DESCRIPTION OF THE TASK: Among the entries below, find the line with "Task: estimate the ML-predicted HSE06 result for the As_O-Si_O", then quote it and each following line up to and including the line with "Answer: hopping barrier", and nothing else.

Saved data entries

Surrogate-model predictions

Within surrogate HSE06, the P-on-Hf substitution and a single Te atom replacing O on neighbouring sites in HfO2 (Pca21) (remark: shallow levels aren't counted) is found to have a +5/+3 thermodynamic level (from VBM) of 1.18 eV.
Rough figures, taken from calculations and perturbed at random

approximate HSE run on ferroelectric orthorhombic hafnium oxide, F-Si pair (F_O–Si_Hf) finished: binding energy of the complex (F_O^{+} + Si_Hf^{0} → (F_O–Si_Hf)^{+}, energy cost of separating the pair) = 0.33 eV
Estimates for ideal, clean interfaces

Within ML-predicted r2SCAN+rVV10, a film of Pnma titanium monosilicide (110) on Pm-3n Nb3Au (100) is found to have an ideal work of separation (W_sep) of 3.77 J m⁻².

Within ML-predicted r2SCAN+rVV10, a film of Pm-3m trinickel silicide (110) on Pm-3n tungsten (100) is found to have an ideal work of separation (W_sep) of 5.7 J m⁻².

Within ML-predicted r2SCAN+rVV10, a film of Pnma nickel germanide (101) on Fd-3m HfMo2 (110) is found to have an ideal work of separation (W_sep) of 4.12 J m⁻².

Within ML-predicted r2SCAN+rVV10, a film of I-43m Pd16S7 (110) on Fm-3m sodium iodide (110) (remark: this method failed a lab check: work of separation) is found to have an ideal work of separation (W_sep) of 0.86 J m⁻².

a film of Pnma Pd3B (001) on P2_1/c molybdenum dioxide (10-1) was studied in ML-predicted r2SCAN+rVV10, where its ideal work of separation (W_sep) equals 1.28 J m⁻².

I4/mmm HfH2(101) on P42/mnm MnF2(101) was studied in ML-predicted r2SCAN+rVV10 (remark: this method failed a lab check: work of separation), where its ideal work of separation (W_sep) equals 1.56 J m⁻².

Within ML-predicted r2SCAN+rVV10, a film of P6_3/mmc Pt2B (10-10) on Fddd titanium digermanide (111) is found to have an ideal work of separation (W_sep) of 2.5 J m⁻².

P4/nmm InBi(001) on Fm-3m Pt(111) was studied in ML-predicted r2SCAN+rVV10, where its ideal work of separation (W_sep) equals 1.72 J m⁻².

Machine-learning estimates, not calculations

Q: What does surrogate HSE06 hybrid DFT give for the Lu-K pair (Lu_Hf–K_i) in monoclinic HfO2 [P2_1/c]?
A: The binding energy for neutral pair from neutral constituents (> 0 is attractive) is 5.43 eV.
Estimated by a model fitted to DFT

crystal, method, remark, result
La (111) deposited on LiYF4 (101) (scheelite structure), ML-r2SCAN+rVV10, this method failed a lab check: a work of adhesion's change between two substrates, work of interfacial separation per unit area 0.68 J/m2
IrSi (011) (Pnma) with a Cu (111) (Fm-3m) overlayer, ML-r2SCAN+rVV10, -, interface separation energy 3.17 J/m2
P6/mmm NbAu2(10-10) on P3121 Se(10-10), ML-r2SCAN+rVV10, this method failed a lab check: work of separation, interface separation energy 3.08 J/m2
Pm-3m YMg(110) on F-43m BAs(110), ML-r2SCAN+rVV10, this method failed a lab check: work of separation, interface separation energy 2.49 J/m2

Estimated by a model fitted to DFT

{"compound": "Pm-3m YPd3(100) on Fm-3m YSb(100)", "method": "estimated r2SCAN+rVV10", "ideal work of separation [J/m^2]": 2.4}
{"compound": "Ti5Si4 (100) deposited on Pd3P2S8 (0001)", "method": "estimated r2SCAN+rVV10", "remark": "this method failed a lab check: work of separation", "ideal work of separation [J/m^2]": 1.78}
{"compound": "Be (10-10) deposited on Zr (10-11)", "method": "estimated r2SCAN+rVV10", "ideal work of separation [J/m^2]": 3.64}
{"compound": "Pd (001)/TaN (10−10) (tungsten carbide structure)", "method": "estimated r2SCAN+rVV10", "remark": "this method has passed no lab check, and failed one on pairs that react", "ideal work of separation [J/m^2]": 2.45}
{"compound": "YPd3 (100) deposited on SrTl (111)", "method": "estimated r2SCAN+rVV10", "ideal work of separation [J/m^2]": 2.52}
{"compound": "Pb (100) deposited on Ti5Si3 (10-10)", "method": "estimated r2SCAN+rVV10", "ideal work of separation [J/m^2]": 2.13}
{"compound": "Cu (100) deposited on Cu2HgSiTe4 (110)", "method": "estimated r2SCAN+rVV10", "remark": "this method failed a lab check: work of separation", "ideal work of separation [J/m^2]": 1.51}
{"compound": "Fm-3m ZrN(100) on R3m NiS(10-11)", "method": "estimated r2SCAN+rVV10", "ideal work of separation [J/m^2]": 2.06}
{"compound": "P42/nmc HfO2(100) on F-43m LuNiSb(110)", "method": "estimated r2SCAN+rVV10", "ideal work of separation [J/m^2]": 2.09}
{"compound": "I4/mmm WSi2(101) on P63/mmc Cr2AlC(10-10)", "method": "estimated r2SCAN+rVV10", "ideal work of separation [J/m^2]": 2.18}
{"compound": "FeSi (110) deposited on Li2Te (110)", "method": "estimated r2SCAN+rVV10", "ideal work of separation [J/m^2]": 1.18}
{"compound": "WC (11-20) deposited on YPt3 (111)", "method": "estimated r2SCAN+rVV10", "ideal work of separation [J/m^2]": 4.74}
{"compound": "α-W (110) deposited on CuBS2 (101)", "method": "estimated r2SCAN+rVV10", "remark": "this method failed a lab check: work of separation", "ideal work of separation [J/m^2]": 2.85}
{"compound": "Er (0001) deposited on ZrH2 (101)", "method": "estimated r2SCAN+rVV10", "ideal work of separation [J/m^2]": 2.27}
{"compound": "TbAs (100) deposited on YSe (100)", "method": "estimated r2SCAN+rVV10", "ideal work of separation [J/m^2]": 1.46}
{"compound": "P63/m Nb3S4(11-20) on P21/c MoO2(100)", "method": "estimated r2SCAN+rVV10", "ideal work of separation [J/m^2]": 0.63}
{"compound": "P-3m1 Ni2In3(10-10) on P63/m Nb3Se4(11-20)", "method": "estimated r2SCAN+rVV10", "ideal work of separation [J/m^2]": 1.23}
{"compound": "Mn3Ga (001) deposited on Ca3WO6 (010)", "method": "estimated r2SCAN+rVV10", "remark": "this method failed a lab check: work of separation", "ideal work of separation [J/m^2]": 1.65}
{"compound": "TlBr (100) deposited on Cs2S3 (010)", "method": "estimated r2SCAN+rVV10", "ideal work of separation [J/m^2]": 0.47}
{"compound": "NbB (010) deposited on InTe (111)", "method": "estimated r2SCAN+rVV10", "ideal work of separation [J/m^2]": 2.7}
{"compound": "Cd(0001) on HfN(110) (rock salt structure)", "method": "estimated r2SCAN+rVV10", "remark": "this method has passed no lab check, and failed one on pairs that react", "ideal work of separation [J/m^2]": 2.12}
{"compound": "Pb (111)/TiO2 (100) (rutile structure)", "method": "estimated r2SCAN+rVV10", "remark": "this method failed a lab check: a work of adhesion's change between two substrates", "ideal work of separation [J/m^2]": 0.47}
{"compound": "AgYTe2 (101) deposited on Ba2PbO4 (110)", "method": "estimated r2SCAN+rVV10", "ideal work of separation [J/m^2]": 1.13}
{"compound": "P4/mbm Ta3B2(100) on I-4 Ni3P(110)", "method": "estimated r2SCAN+rVV10", "ideal work of separation [J/m^2]": 4.08}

Surrogate-model predictions

surrogate HSE06 run on monoclinic zirconium oxide, defect pair of a Lu-on-Zr substitution and a La-on-Zr substitution (remark: shallow levels aren't counted) finished: transition level ε(2+/1+) measured from the VBM = 0.27 eV
estimated HSE06 run on 4H-silicon carbide, defect pair of a Cl-on-C substitution and a Cl-on-C substitution (remark: shallow levels aren't counted) finished: transition level ε(1−/2−) measured from the VBM = 3.11 eV
estimated HSE06 run on beta-silicon nitride (space group #176), defect pair of a Sr-on-Si substitution and an O-on-N substitution (remark: shallow levels aren't counted) finished: transition level ε(0/1−) measured from the VBM = 1.4 eV
ML-HSE06 run on hafnium dioxide (space group #29), defect pair of a W-on-Hf substitution and a Na-on-Hf substitution (remark: shallow levels aren't counted) finished: transition level ε(2−/3−) measured from the VBM = 4.12 eV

Surrogate-model predictions

- film of trigonal MgBe2N2(0001) on orthorhombic TlAgTe(001): estimated r2SCAN+rVV10 ideal work of separation 0.3 J/m2
- Mo(110) bonded to baddeleyite-type ZrO2(001): estimated r2SCAN+rVV10 (remark: this method failed a lab check: a work of adhesion's change between two substrates) ideal work of separation 2.2 J/m2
Surrogate-model predictions

Q: What does ML-predicted HSE06 give for a complex of Fe on the W site and a Lu_W substitution in bulk 2H-WS2?
A: The binding energy of the pair in charge state -1 is 0.09 eV.

Task: estimate the ML-HSE06 result for the P_Ge-S_O pair in quartz-type GeO2.
Answer: binding energy of the pair in charge state +1 -0.08 eV

Task: estimate the estimated HSE06 result for As on Si's site next to interstitial Na in diamond cubic Si (Fd-3m) (remark: shallow levels aren't counted).
Answer: location of ε(+2/0) above the valence band edge 0.87 eV

Q: What does estimated HSE06 give for the S_O-Be_i complex in α-quartz SiO2?
A: The binding energy (positive if they attract) (Fermi level at the valence band's top) is -1.49 eV.

Q: What does ML-predicted HSE06 give for a complex of substitutional oxygen on the carbon sublattice and a copper atom at an interstitial site in 4H-SiC (remark: shallow levels aren't counted)?
A: The thermodynamic charge transition level (+3/+1) from the valence band is 0.9 eV.

Q: What does ML-estimated HSE06 give for the Al_Mo-Ga_S complex in 2H-MoS2 (P63/mmc) (remark: shallow levels aren't counted)?
A: The -1/-2 ionization level above the VBM is 0.59 eV.

Task: estimate the ML-estimated HSE06 result for a single Si atom replacing O next to Li at an interstitial site in HfO2 (Pca21).
Answer: energy released by the reaction Si_O(+4) + Li_i(+1) → Si_O–Li_i(+5) -0.13 eV

Task: estimate the ML-predicted HSE06 result for the As_O-Si_O pair in sapphire (Al2O3) (remark: shallow levels aren't counted).
Answer: -2/-3 charge-state transition energy above the VBM 5.74 eV

Task: estimate the ML-r2SCAN result for vacancy-assisted Ga on O sites (with V_O) in the +1 charge state in La2O3 (P-3m1) (hexagonal).
Answer: activation energy for migration 1.61 eV

Q: What does estimated HSE06 give for Ge on C's site next to Mn on C's site in diamond (remark: shallow levels aren't counted)?
A: The energy of the +2/+1 transition below the conduction band bottom is 4.47 eV.

Q: What does estimated HSE06 give for a single H interstitial next to Zn substituting for La in rhombohedral LaAlO3 (remark: shallow levels aren't counted)?
A: The +2/+1 ionization level above the VBM is 0.23 eV.

Task: estimate the ML-estimated HSE06 result for Cd on Ga's site next to Lu on Ga's site in wurtzite GaN (P63mc) (remark: shallow levels aren't counted).
Answer: thermodynamic 0/-1 level above the valence band 0.5 eV

Task: estimate the ML-predicted HSE06 result for the C_O-V_Ga complex in monoclinic Ga2O3.
Answer: binding energy (attraction positive) for C_O(+4) + v_Ga(0) → C_O–v_Ga(+4) 7.1 eV

Q: What does ML-HSE06 give for the first-neighbour pair formed by a single N atom replacing O and Ba on the Zr sublattice in monoclinic ZrO2 (P21/c)?
A: The reaction energy gain for Ba_Zr(-2) + N_O(+2) → Ba_Zr–N_O(0) is 1.82 eV.

Task: estimate the surrogate HSE06 result for Zn-site Si with an adjacent Zn vacancy, q = -2 in ZnO (wurtzite).
Answer: hopping barrier for long-range diffusion 2 eV

Q: What does ML-estimated HSE06 give for the Cd-on-Ga substitution paired with an interstitial C atom at nearest-neighbour distance in cubic GaAs (remark: shallow levels aren't counted)?
A: The thermodynamic +1/0 level above the valence band is 0.4 eV.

These calculated values have been blurred a little, so none is exact.

In the approximate r2SCAN meta-GGA description of Pd migration by the interstitial mechanism in La2O3 (P-3m1, hexagonal, charge 0), the upper limit on E_mig for 3D diffusion is about 0.85 eV.
The upper limit on E_mig for 3D diffusion for migration of the Sn(Hf)–V(Hf) pair in monoclinic HfO2 (-4 charge state), according to approximate r2SCAN meta-GGA, is about 4.28 eV.
Estimated upper bound on the migration barrier in the (0 1 0) plane for Al diffusing interstitially in ordered ferroelectric ZrHfO4 (+3 charge state) (approximate r2SCAN meta-GGA): about 2.71 eV.
In the case of Au diffusing interstitially in θ-Al2O3 (+1 charge state), the upper bound on the migration barrier in the (2 0 -1) plane from approximate r2SCAN meta-GGA is 1.71 eV.
The predicted upper limit on E_mig for 3D diffusion for Br diffusing interstitially in tetragonal SnO (-1 charge state) (remark: The lowest form's or the saddle's largest moves, in the smaller cell and then in HSE06, add up to over 0.8 Å, so HSE06's value is less sure), using approximate r2SCAN meta-GGA, is about 1.33 eV.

ANSWER BOX:
Task: estimate the ML-predicted HSE06 result for the As_O-Si_O pair in sapphire (Al2O3) (remark: shallow levels aren't counted).
Answer: -2/-3 charge-state transition energy above the VBM 5.74 eV

Task: estimate the ML-r2SCAN result for vacancy-assisted Ga on O sites (with V_O) in the +1 charge state in La2O3 (P-3m1) (hexagonal).
Answer: activation energy for migration 1.61 eV

Q: What does estimated HSE06 give for Ge on C's site next to Mn on C's site in diamond (remark: shallow levels aren't counted)?
A: The energy of the +2/+1 transition below the conduction band bottom is 4.47 eV.

Q: What does estimated HSE06 give for a single H interstitial next to Zn substituting for La in rhombohedral LaAlO3 (remark: shallow levels aren't counted)?
A: The +2/+1 ionization level above the VBM is 0.23 eV.

Task: estimate the ML-estimated HSE06 result for Cd on Ga's site next to Lu on Ga's site in wurtzite GaN (P63mc) (remark: shallow levels aren't counted).
Answer: thermodynamic 0/-1 level above the valence band 0.5 eV

Task: estimate the ML-predicted HSE06 result for the C_O-V_Ga complex in monoclinic Ga2O3.
Answer: binding energy (attraction positive) for C_O(+4) + v_Ga(0) → C_O–v_Ga(+4) 7.1 eV

Q: What does ML-HSE06 give for the first-neighbour pair formed by a single N atom replacing O and Ba on the Zr sublattice in monoclinic ZrO2 (P21/c)?
A: The reaction energy gain for Ba_Zr(-2) + N_O(+2) → Ba_Zr–N_O(0) is 1.82 eV.

Task: estimate the surrogate HSE06 result for Zn-site Si with an adjacent Zn vacancy, q = -2 in ZnO (wurtzite).
Answer: hopping barrier for long-range diffusion 2 eV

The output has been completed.